### What you need to do:
Which of the lines in the data mention the string "Lattice"? List them all.
====== Listed entries ======
Relaxed structures: F-43m BeSe(110) on F-43m ZnS(110)

1 cell of BeSe(110) on 1 of ZnS(110), with [1-10] along [1-10]; the film is strained by +4.2% and +4.2% in the plane and −1.5% along its normal. The learned potential PET-MAD placed the film on the substrate, for up to three pairs of terminations. DFT then relaxed up to 6 Å on each side of the interface, with the rest of the substrate held and the rest of the film rigid, and the same atoms of each slab alone.

The interface (10 Be, 10 S, 10 Se and 10 Zn atoms), relaxed in r2SCAN+rVV10:
40
Lattice="3.7975 0 0 0 5.3705 0 0 0 50.4" pbc="T T F"
S 3.796 4.121 7.609
Zn 1.896 3.067 8.174
Zn 0.002 5.366 9.549
S 1.9 1.343 9.651
S 0.001 4.047 11.508
Zn 1.9 2.696 11.557
Zn 0 0 13.428
S 1.899 1.343 13.428
Zn 1.899 2.685 15.326
S 0 4.028 15.326
Zn 0 0 17.225
S 1.899 1.343 17.225
Zn 1.899 2.685 19.124
S 0 4.028 19.124
Zn 0.003 0.007 21.01
S 1.902 1.347 21.029
Zn 1.903 2.685 22.933
S 0.005 4.027 22.896
S 1.905 1.341 24.847
Zn 0.006 5.341 24.809
Be 1.905 2.484 26.597
Se 0.007 3.769 26.671
Se 1.905 1.097 28.388
Be 0.006 5.153 28.423
Be 1.904 2.461 30.183
Se 0.006 3.781 30.198
Se 1.905 1.099 31.973
Be 0.005 5.145 31.974
Be 1.904 2.459 33.77
Se 0.006 3.785 33.769
Se 1.905 1.099 35.565
Be 0.005 5.145 35.566
Be 1.904 2.459 37.362
Se 0.006 3.785 37.361
Se 1.907 1.109 39.149
Be 0.007 5.15 39.137
Be 1.907 2.458 40.987
Se 0.008 3.779 40.956
Be 0.007 0.16 42.273
Se 1.907 1.148 42.791

The strained slab of F-43m BeSe(110) alone (10 Be and 10 Se atoms), relaxed in r2SCAN+rVV10:
20
Lattice="3.7975 0 0 0 5.3705 0 0 0 30.24" pbc="T T F"
Se 0.008 3.83 6.999
Be 1.906 2.842 7.517
Se 1.907 1.092 8.832
Be 0.009 5.144 8.798
Be 1.906 2.465 10.647
Se 0.008 3.794 10.636
Se 1.905 1.099 12.423
Be 0.005 5.145 12.424
Be 1.904 2.459 14.22
Se 0.006 3.785 14.219
Se 1.905 1.099 16.015
Be 0.005 5.145 16.016
Be 1.904 2.459 17.812
Se 0.006 3.785 17.811
Se 1.907 1.109 19.599
Be 0.007 5.15 19.587
Be 1.907 2.458 21.438
Se 0.008 3.779 21.406
Be 0.007 0.16 22.723
Se 1.907 1.148 23.241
======
### Answer section:
Lattice="3.7975 0 0 0 5.3705 0 0 0 50.4" pbc="T T F"
Lattice="3.7975 0 0 0 5.3705 0 0 0 30.24" pbc="T T F"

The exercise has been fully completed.